## TASK DESCRIPTION
Go through the entries below and print, exactly, the lines starting at the one with "HSE06//r2SCAN+rVV10 predicts that a" and ending at the one with "RPBE gives a single Cu", keeping both ends and no others.

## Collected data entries
--*--

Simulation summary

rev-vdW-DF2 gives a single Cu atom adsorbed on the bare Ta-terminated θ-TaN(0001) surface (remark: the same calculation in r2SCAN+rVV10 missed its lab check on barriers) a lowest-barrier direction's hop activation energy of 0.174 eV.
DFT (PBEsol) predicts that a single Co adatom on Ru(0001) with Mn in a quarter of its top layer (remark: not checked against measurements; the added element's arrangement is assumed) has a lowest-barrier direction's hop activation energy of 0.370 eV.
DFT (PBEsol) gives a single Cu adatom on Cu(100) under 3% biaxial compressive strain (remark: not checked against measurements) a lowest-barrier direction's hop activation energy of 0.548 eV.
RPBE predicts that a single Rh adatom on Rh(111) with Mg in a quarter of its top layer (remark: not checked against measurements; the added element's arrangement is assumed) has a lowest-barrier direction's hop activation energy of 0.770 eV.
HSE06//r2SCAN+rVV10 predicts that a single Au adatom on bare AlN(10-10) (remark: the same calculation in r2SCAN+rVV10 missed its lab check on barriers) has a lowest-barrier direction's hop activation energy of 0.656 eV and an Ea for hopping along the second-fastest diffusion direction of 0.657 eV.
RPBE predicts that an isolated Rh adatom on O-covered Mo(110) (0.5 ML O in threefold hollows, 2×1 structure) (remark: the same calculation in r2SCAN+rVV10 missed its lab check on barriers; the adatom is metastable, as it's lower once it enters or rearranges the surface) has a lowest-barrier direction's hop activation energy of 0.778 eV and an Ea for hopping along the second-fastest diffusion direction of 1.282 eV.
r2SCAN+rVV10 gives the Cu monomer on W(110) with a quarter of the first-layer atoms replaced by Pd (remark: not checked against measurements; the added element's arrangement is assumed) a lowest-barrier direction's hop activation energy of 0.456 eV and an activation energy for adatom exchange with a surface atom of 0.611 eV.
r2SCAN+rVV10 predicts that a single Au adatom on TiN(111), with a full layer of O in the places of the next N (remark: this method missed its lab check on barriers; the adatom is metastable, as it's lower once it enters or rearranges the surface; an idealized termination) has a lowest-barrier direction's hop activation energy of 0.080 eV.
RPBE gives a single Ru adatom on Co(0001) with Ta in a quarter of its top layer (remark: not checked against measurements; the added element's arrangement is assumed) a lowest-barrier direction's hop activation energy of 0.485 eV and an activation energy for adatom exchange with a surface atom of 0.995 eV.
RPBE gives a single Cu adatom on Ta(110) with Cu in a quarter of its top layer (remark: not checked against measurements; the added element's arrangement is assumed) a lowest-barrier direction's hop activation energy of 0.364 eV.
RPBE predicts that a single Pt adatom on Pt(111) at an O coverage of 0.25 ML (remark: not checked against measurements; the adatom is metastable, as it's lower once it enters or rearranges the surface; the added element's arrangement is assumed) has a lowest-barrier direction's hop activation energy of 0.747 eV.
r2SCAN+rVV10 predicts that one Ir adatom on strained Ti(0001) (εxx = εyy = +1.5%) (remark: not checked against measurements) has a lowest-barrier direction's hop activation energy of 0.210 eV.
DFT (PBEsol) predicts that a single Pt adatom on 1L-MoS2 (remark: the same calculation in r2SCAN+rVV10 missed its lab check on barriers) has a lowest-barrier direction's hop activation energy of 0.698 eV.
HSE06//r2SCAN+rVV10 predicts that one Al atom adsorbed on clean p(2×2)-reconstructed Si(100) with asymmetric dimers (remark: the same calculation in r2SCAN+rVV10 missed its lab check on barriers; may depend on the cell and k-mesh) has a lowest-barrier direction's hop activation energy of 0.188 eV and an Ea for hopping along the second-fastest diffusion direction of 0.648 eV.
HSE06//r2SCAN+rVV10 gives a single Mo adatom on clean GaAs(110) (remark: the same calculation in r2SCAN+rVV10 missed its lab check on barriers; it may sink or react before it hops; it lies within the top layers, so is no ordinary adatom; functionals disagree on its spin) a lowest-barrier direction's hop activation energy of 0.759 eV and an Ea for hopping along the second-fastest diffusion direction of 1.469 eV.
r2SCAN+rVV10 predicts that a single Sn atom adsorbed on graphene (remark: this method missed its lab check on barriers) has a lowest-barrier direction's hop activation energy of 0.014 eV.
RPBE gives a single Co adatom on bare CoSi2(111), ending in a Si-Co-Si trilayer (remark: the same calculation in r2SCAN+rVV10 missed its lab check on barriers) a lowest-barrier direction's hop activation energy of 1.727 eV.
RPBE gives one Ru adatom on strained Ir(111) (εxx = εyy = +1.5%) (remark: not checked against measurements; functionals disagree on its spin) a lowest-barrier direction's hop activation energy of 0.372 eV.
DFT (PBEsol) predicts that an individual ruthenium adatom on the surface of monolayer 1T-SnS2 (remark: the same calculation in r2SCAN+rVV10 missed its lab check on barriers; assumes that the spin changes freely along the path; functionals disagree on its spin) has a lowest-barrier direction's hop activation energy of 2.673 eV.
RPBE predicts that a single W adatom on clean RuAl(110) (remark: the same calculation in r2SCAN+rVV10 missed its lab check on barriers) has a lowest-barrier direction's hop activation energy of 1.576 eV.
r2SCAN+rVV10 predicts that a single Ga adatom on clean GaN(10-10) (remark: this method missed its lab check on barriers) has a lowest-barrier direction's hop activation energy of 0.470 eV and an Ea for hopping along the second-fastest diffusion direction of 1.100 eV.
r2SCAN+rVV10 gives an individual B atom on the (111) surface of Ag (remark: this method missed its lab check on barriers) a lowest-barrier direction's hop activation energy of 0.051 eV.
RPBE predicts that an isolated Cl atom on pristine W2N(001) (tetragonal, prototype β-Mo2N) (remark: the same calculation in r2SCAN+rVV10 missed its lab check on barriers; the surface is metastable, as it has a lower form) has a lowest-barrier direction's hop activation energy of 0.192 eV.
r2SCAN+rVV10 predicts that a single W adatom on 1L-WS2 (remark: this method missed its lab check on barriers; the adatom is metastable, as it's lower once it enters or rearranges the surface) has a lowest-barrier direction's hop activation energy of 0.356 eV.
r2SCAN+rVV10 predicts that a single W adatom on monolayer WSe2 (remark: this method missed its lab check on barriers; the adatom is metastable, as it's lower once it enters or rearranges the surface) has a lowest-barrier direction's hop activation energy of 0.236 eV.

--*--

## RESULT OF THE TASK
HSE06//r2SCAN+rVV10 predicts that a single Au adatom on bare AlN(10-10) (remark: the same calculation in r2SCAN+rVV10 missed its lab check on barriers) has a lowest-barrier direction's hop activation energy of 0.656 eV and an Ea for hopping along the second-fastest diffusion direction of 0.657 eV.
RPBE predicts that an isolated Rh adatom on O-covered Mo(110) (0.5 ML O in threefold hollows, 2×1 structure) (remark: the same calculation in r2SCAN+rVV10 missed its lab check on barriers; the adatom is metastable, as it's lower once it enters or rearranges the surface) has a lowest-barrier direction's hop activation energy of 0.778 eV and an Ea for hopping along the second-fastest diffusion direction of 1.282 eV.
r2SCAN+rVV10 gives the Cu monomer on W(110) with a quarter of the first-layer atoms replaced by Pd (remark: not checked against measurements; the added element's arrangement is assumed) a lowest-barrier direction's hop activation energy of 0.456 eV and an activation energy for adatom exchange with a surface atom of 0.611 eV.
r2SCAN+rVV10 predicts that a single Au adatom on TiN(111), with a full layer of O in the places of the next N (remark: this method missed its lab check on barriers; the adatom is metastable, as it's lower once it enters or rearranges the surface; an idealized termination) has a lowest-barrier direction's hop activation energy of 0.080 eV.
RPBE gives a single Ru adatom on Co(0001) with Ta in a quarter of its top layer (remark: not checked against measurements; the added element's arrangement is assumed) a lowest-barrier direction's hop activation energy of 0.485 eV and an activation energy for adatom exchange with a surface atom of 0.995 eV.
RPBE gives a single Cu adatom on Ta(110) with Cu in a quarter of its top layer (remark: not checked against measurements; the added element's arrangement is assumed) a lowest-barrier direction's hop activation energy of 0.364 eV.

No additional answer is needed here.